Collect the lines of the entries where "molecular" shows up.

PROVIDED RECORDS

┌────────

Simulation summary

BPSG (Si28B6P4O75 model, Si:B:P = 14:3:2), reaction P=O + H2O → P(OH)-OH of one molecule with one P=O bond, reaction at one representative 1.45 Å bond, the attacked phosphorus lying 1.45, 1.56, 1.57 and 1.61 Å from its four bonded O atoms, the double-bonded oxygen joined to 1 P by r2SCAN on r2SCAN+rVV10 geometries (remark: the same calculation in r2SCAN+rVV10 missed its lab check on reaction energies; the glass is a bond-switching model) → E(product) − E(empty glass) − E(free molecule) 0.06 eV
(111) surface of iridium with 25% of its fcc hollows occupied by oxygen in a 2×2 superstructure, F atom (bonded to Ir of the surface) of adsorbed atomic F, areal coverage of 0.98 per square nanometer by PBEsol ΔSCF on r2SCAN+rVV10 geometries (remark: its lab check passed, but had no case like this) → binding energy E_b of the fluorine 1s level with respect to the Fermi energy after calibration to one experimental line 682.03 eV
gas-phase ligand exchange Cu(iPr-amd) + AlH(CH3)2 → CuH + Al(iPr-amd)(CH3)2, iPr-amd: N,N'-diisopropylacetamidinate by ωB97X-D3(BJ) → ΔS_r(T = 298 K, P = 1 bar) -41.2 J/(mol K), zero-point energy correction to the reaction enthalpy 0.3 kJ/mol
gaseous Ru(PhEt), name: (ethylbenzene)ruthenium by ωB97M-V//ωB97X-D3(BJ) → multiplicity of the electronic ground state 3
wurtzite gallium(III) nitride, Ga-site vacancy complexed with Mg on the Ga site, charge -1, spin 3/2, about C1 symmetry, nucleus: Ga with 4 N at 1.89 to 1.97 Å, 1.89 Å from the atom with the most spin by r2SCAN on HSE06 geometries (remark: the isotropic part lacks core polarization; in a test radical the isotropic part was over 25% off the all-electron value) → Fermi contact term for ⁶⁹Ga -37.3 MHz, anisotropic part (A∥ − a_iso)/2 of the ⁶⁹Ga hyperfine interaction 0.52 MHz
TiCpN adsorbed on N/Ti-terminated TiN(100) by rev-vdW-DF2 (remark: this method missed its lab check) → formation energy w.r.t. Ti(s) + CH4(g) + NH3(g) + H2(g) 4.37 eV
BMe3 adsorbed on hydroxylated α-Al2O3(0001), with 15.3 bridging OH per nm², intact molecule, surface coverage 0.73 nm^-2 by ωB97M-V//r2SCAN+rVV10 (remark: not checked against measurements) → adsorption energy (negative if bound) -0.60 eV
amorphous In-Ga-Zn oxide (In:Ga:Zn = 1:1:4), O atom (bonded to 2 In and 2 Zn; 3.54 Å from the defect) at an O vacancy (charge 0; the missing O was bonded to 2 In and 2 Zn; nearest metals In at 1.8 Å, In at 2.2 Å, Zn at 2.4 Å, Zn at 3.0 Å and Zn at 3.4 Å) by HSE06 on r2SCAN geometries (remark: such values missed their lab check; a learned potential made the glass; it may ionize in a larger cell) → ¹⁷O quadrupolar coupling constant C_Q 2.45 MHz
splitting of surface-bound AlH2(N(CH3)3) into surface-bound AlH2 and N(CH3)3 fragments on the (111) face of rhodium by optB88-vdW//rev-vdW-DF2 (remark: this method puts whole depositions too far uphill; a bond is so stretched that an adsorbate may be little more than its pieces) → reaction energy for separately adsorbed reactants and products 0.32 eV
ruthenium metal [#194], tensile loading in the [10-10] direction, uniaxial stress state by RPBE (remark: not checked against measurements) → nominal tensile strain at the stress maximum 16.2 %
vanadium [#229], Fuchs–Sondheimer p = 0, no grain-boundary scattering, averaged over orientations by PBEsol + a Boltzmann size-effect model (remark: the mean free path is too short for Boltzmann transport to be reliable) → thin-film resistivity at 295 K and 5 nm thickness 26.2 μΩ cm, thin-film resistivity at 295 K and 10 nm thickness 24.5 μΩ cm, thin-film resistivity at 295 K and 20 nm thickness 23.8 μΩ cm, thin-film resistivity at 295 K and 50 nm thickness 23.3 μΩ cm
gas-phase dissociation PH2(iPr)⁺ → PH(iPr) + H⁺ by ωB97M-V//ωB97X-D3(BJ) (remark: not checked against measurements) → ΔE of dissociation at 0 K 8.22 eV
gaseous Ga2(C5H10N)2H4 in the saturated vapor over solid Ga2(C5H10N)2H4 (C5H10N has SMILES C1CC[N-]CC1), molecular crystal in the P21/c structure, primitive cell of 2 formula units by PBE0-D4//rev-vdW-DF2 (remark: the same calculation in rev-vdW-DF2 missed its lab check on differences between like compounds; melting and decomposition are ignored; this method overstates metal-organics' vapor pressures, on average over tenfold) → vapour-phase mole fraction at the temperature where the vapour pressure reaches 1 Torr 1
clean molybdenum (110) surface, ordered monolayer of the thiol C10H5F17S (R-SH → RS* + ½ H2, R = 1H,1H,2H,2H-perfluorodecyl), molecular coverage 3.58 nm⁻², 1 per periodic cell by optB88-vdW on rev-vdW-DF2 geometries (remark: not checked against measurements) → monolayer formation energy per molecule from the uncoated substrate and the vapor (negative values favorable) -3.48 eV
the reaction SiCl2I* → SiCl2* + I* on Ru/Si-terminated CsCl-type RuSi(110) by RPBE//rev-vdW-DF2 (remark: not checked against measurements) → reaction energy for separately adsorbed reactants and products -0.13 eV
In-Ga-Zn oxide (amorphous, 3:2:1 metal atomic ratio), In atom (bonded to 6 O at 2.05 to 2.39 Å), quenched sample no. 1, free of defects by r2SCAN with semicore states (remark: such values missed their lab check, which had only other elements; a learned potential made the glass) → ¹¹⁵In quadrupole coupling C_Q (eQV_zz/h) -221 MHz
the gas-phase dissociative ionization e⁻ + Ta(CF3)Cl4 → TaCl4⁺ + CF3 + 2 e⁻ by r2SCAN-D4//ωB97X-D3(BJ) (remark: not checked against measurements) → 0 K thermochemical limit for the reaction 9.13 eV
CH3NH2 adsorbed on the Co(0001) surface by r2SCAN+rVV10//rev-vdW-DF2 (remark: the same calculation in rev-vdW-DF2 missed its lab check on binding energies) → harmonic ΔG_ads at 200 °C, 10 Pa 0.08 eV, harmonic ΔG_ads at 300 °C, 10 Pa 0.33 eV, harmonic ΔG_ads at 400 °C, 10 Pa 0.57 eV
SiH3* on Pt(111), supercell area of 1.29 nm² by rev-vdW-DF2 → work function Φ at 0.8 nm⁻² 5.83 eV, mean atoms-in-molecules (Bader) net charge per adsorbate at 0.8 per square nanometre 0.56 e, work function Φ at 1.6 nm⁻² 5.75 eV, mean atoms-in-molecules (Bader) net charge per adsorbate at 1.6 per square nanometre 0.56 e, work function Φ at 2.3 nm⁻² 5.68 eV, mean atoms-in-molecules (Bader) net charge per adsorbate at 2.3 per square nanometre 0.56 e
interstitial Ru in a-SiN:H with 20 at.% H, defect charge -1, E_F at mid-gap, mean over cells (lowest-energy site in each) by DD-PBE0 on r2SCAN geometries (remark: not checked against measurements; the glass is a bond-switching model; the glass settled further in some cells) → solution energy relative to an isolated Ru atom -2.97 eV
180°-twisted MoSe2-on-WSe2 bilayer with eclipsed cations and staggered anions (AbA CbC), registry given from bottom to top, anions as capital letters, strained to the same lattice parameter, out-of-plane external E-field D/ε0, upward taken as positive, nuclei clamped by r2SCAN+rVV10 (remark: not checked against measurements) → energy relative to AbA BaB stacking at -2 V/nm 21.45 meV per unit cell, energy relative to AbA BaB stacking at -1 V/nm 21.45 meV per unit cell, energy relative to AbA BaB stacking at -0.4 V/nm 21.45 meV per unit cell, energy relative to AbA BaB stacking at 0 V/nm 21.45 meV per unit cell, energy relative to AbA BaB stacking at 0.4 V/nm 21.44 meV per unit cell, energy relative to AbA BaB stacking at 1 V/nm 21.44 meV per unit cell
amorphous InGaZnO4, O atom (neighbours Zn at 1.90 Å (which has 4 O), Zn at 1.97 Å (5 O), In at 2.11 Å (6 O), Zn at 2.26 Å (5 O)), defect-free, quenched sample 3, 1 eV broadening, energy scale calibrated to ZnO's measured peak by r2SCAN with half a core hole (remark: not checked against measurements; a learned potential made the glass) → O K-edge absorption intensity at the top of peak 1 of 3 (as a cross section) 0.91 Mb, O K-edge absorption cross section at the 2nd of 3 peaks 1.17 Mb, O K-edge NEXAFS cross section at the 3rd of 3 maxima 0.82 Mb
non-crystalline In-Zn oxide of metal composition In:Zn = 1:1, In atom (bonded to 5 O; 3.52 Å from the defect) at interstitial H (charge +1; as a hydroxyl; nearest metals Zn at 2.5 Å, In at 2.6 Å, In at 2.6 Å, Zn at 2.6 Å and Zn at 2.9 Å) by DFT (r2SCAN) (remark: such values missed their lab check, which had only other elements; a learned potential made the glass; includes a lasting rearrangement of the glass) → ¹¹⁵In quadrupole coupling C_Q (eQV_zz/h) -99 MHz, EFG asymmetry parameter η 0.71
interstitial hydrogen at the coincidence boundary between RuAl(110) and the Ti-terminated TiN(111) surface, one solute atom per 1.64 nm², with TiN strained 1.7% and -1.2% to fit a 13:21 surface-cell match at 11.3° rotation by DFT (r2SCAN) (remark: this method missed its lab check; an idealized interface, with no sites tried inside the TiN; the conductor would break within itself first) → ΔW_sep per solute atom (Rice-Wang), solute on the TiN fracture surface, negative for embrittlement -1.05 eV, change in Griffith work of interfacial separation due to the solute, per unit area, solute on the TiN free surface after cleavage -0.10 J/m^2
gaseous GeH(NH2), name: amidohydridogermanium by CCSD(T)//ωB97X-D3(BJ) (remark: not checked against measurements) → IE_v 9.14 eV, adiabatic ionisation potential (AIP) 8.76 eV, adiabatic EA 0.14 eV, VDE of the anion 0.39 eV
C54 TiGe2 [Fddd], with a the shortest axis and c the longest by hybrid DFT (HSE06) (remark: not checked against measurements) → specific Sharvin conductance, (001) plane 0.470 ×10¹⁵ S/m², specific Sharvin conductance, (100) plane 0.553 ×10¹⁵ S/m², specific Sharvin conductance, (010) plane 0.479 ×10¹⁵ S/m², specific Sharvin conductance, (110) plane 0.534 ×10¹⁵ S/m², specific Sharvin conductance, (101) plane 0.526 ×10¹⁵ S/m², specific Sharvin conductance, (011) plane 0.517 ×10¹⁵ S/m²
Si(110):H, reaction GeH2(g) + H* → GeH3* (insertion in a surface bond) at a surface Si atom, 1.25 nm² supercell by transition-state theory on ωB97M-V//r2SCAN+rVV10 with a CCSD(T) cluster correction (remark: not checked against measurements) → lg(r/s⁻¹) per free surface site, gas → TS, 1 Torr, 800 °C 4.3, lg(r/s⁻¹) per free surface site, gas → TS, 1 Torr, 1000 °C 4.2, log10[k(400 °C)/s⁻¹], starting from the adsorbed state 11.2, log10[k(600 °C)/s⁻¹], starting from the adsorbed state 11.6, log10[k(800 °C)/s⁻¹], starting from the adsorbed state 11.9, log10[k(1000 °C)/s⁻¹], starting from the adsorbed state 12.0
SiBCN (amorphous, 8 at% H, model formula Si28B24N54C8H10), reaction B-C + NH3 → B-NH2 + H-C of one molecule with one B-C bond, at one 1.62 Å bond picked as typical, with the attacked B bonded to 2 N and 1 C, and the leaving C to 3 B and 1 Si at angles of 104°, 113° and 133° to the bond, before the molecule comes by r2SCAN+rVV10 (remark: the glass is a bond-switching model) → attacked-B Bader charge 2.14 e, Bader charge on the leaving C atom -2.61 e
TS2 structure on the Si–O cleavage pathway of SiF3-OSi(OH)3 (a molecular model of SiO2) reacting with H3PO4 in water, 3 further explicit waters, etchant at 1 mol/L, associative path; at this point: Si-O forms by B3LYP-D4/C-PCM → d(Si–O) for the bond to the leaving group 1.661 angstrom, unsigned wavenumber of the imaginary mode 69 cm-1, forming Si–O bond distance 2.840 angstrom, angle between the incoming and leaving groups at the reaction center 75 deg
gas-phase reaction Pb(NMe2) → Pb + NMe2 by a collision-limit estimate on CCSD(T)//PBE0-D3(BJ) (remark: not checked against measurements; spin-orbit coupling is treated only roughly) → upper bound on log10(k∞/s⁻¹) at 200 °C -0.1, upper bound on log10(k∞/s⁻¹) at 300 °C 2.7, upper bound on log10(k∞/s⁻¹) at 400 °C 4.6
m-phase HfO2 (space group P21/c) with 12.5% Si on the cation sublattice in a clustered, adjacent-site configuration, σ = 0, Hf28Si4O64 supercell by DFT (PBEsol) (remark: not checked against measurements; the monoclinic phase is strongly distorted) → orientationally averaged ε_∞ 4.82
amorphous Ta2O5 with 4.7 OH/nm², reaction O-H* + Hf(MeCp)2Me2 → O-Hf(MeCp)Me2* + MeCpH (Hf(MeCp)2Me2 = dimethylbis(methylcyclopentadienyl)hafnium), surface cell area 1.27 nm² by HSE06-D3(BJ)//r2SCAN+rVV10 (remark: r2SCAN+rVV10 missed its lab check on barriers; one patch of a glass that a learned potential made; the slab has a lower form) → activation energy E_a referenced to the adsorbed state 1.49 eV, energy of the transition state with respect to the separated reactants -0.21 eV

└────────

PROBLEM SOLUTION
gaseous Ga2(C5H10N)2H4 in the saturated vapor over solid Ga2(C5H10N)2H4 (C5H10N has SMILES C1CC[N-]CC1), molecular crystal in the P21/c structure, primitive cell of 2 formula units by PBE0-D4//rev-vdW-DF2 (remark: the same calculation in rev-vdW-DF2 missed its lab check on differences between like compounds; melting and decomposition are ignored; this method overstates metal-organics' vapor pressures, on average over tenfold) → vapour-phase mole fraction at the temperature where the vapour pressure reaches 1 Torr 1
clean molybdenum (110) surface, ordered monolayer of the thiol C10H5F17S (R-SH → RS* + ½ H2, R = 1H,1H,2H,2H-perfluorodecyl), molecular coverage 3.58 nm⁻², 1 per periodic cell by optB88-vdW on rev-vdW-DF2 geometries (remark: not checked against measurements) → monolayer formation energy per molecule from the uncoated substrate and the vapor (negative values favorable) -3.48 eV
TS2 structure on the Si–O cleavage pathway of SiF3-OSi(OH)3 (a molecular model of SiO2) reacting with H3PO4 in water, 3 further explicit waters, etchant at 1 mol/L, associative path; at this point: Si-O forms by B3LYP-D4/C-PCM → d(Si–O) for the bond to the leaving group 1.661 angstrom, unsigned wavenumber of the imaginary mode 69 cm-1, forming Si–O bond distance 2.840 angstrom, angle between the incoming and leaving groups at the reaction center 75 deg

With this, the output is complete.